Please restate every record below word for word.

(Collected data)
____________________

Simulation summary

DFT-HSE06 predicts that the (11-20) V2NAs surface in P63/mmc (7.6 Å thick film) has a computed electronic band gap of 0.00 eV.
DFT (LDA) gives the neutral V_As defect (site 3 of 4) in BeAs2 in P21/c (arsenic-rich, 48 atoms/cell) (remark: doubtful: it includes the strain energy of another functional's geometry) a defect formation enthalpy ΔHf of 2.94 eV.
DFT-HSE06 predicts that the (100) In3NP2 surface in Imm2 (7.9 Å thick film) has a computed electronic band gap of 1.70 eV.
DFT-HSE06 gives BeZnSi2As4 in I-4 a ΔEf of -0.29 eV atom⁻¹.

____________________

* Task solution:
Simulation summary

DFT-HSE06 predicts that the (11-20) V2NAs surface in P63/mmc (7.6 Å thick film) has a computed electronic band gap of 0.00 eV.
DFT (LDA) gives the neutral V_As defect (site 3 of 4) in BeAs2 in P21/c (arsenic-rich, 48 atoms/cell) (remark: doubtful: it includes the strain energy of another functional's geometry) a defect formation enthalpy ΔHf of 2.94 eV.
DFT-HSE06 predicts that the (100) In3NP2 surface in Imm2 (7.9 Å thick film) has a computed electronic band gap of 1.70 eV.
DFT-HSE06 gives BeZnSi2As4 in I-4 a ΔEf of -0.29 eV atom⁻¹.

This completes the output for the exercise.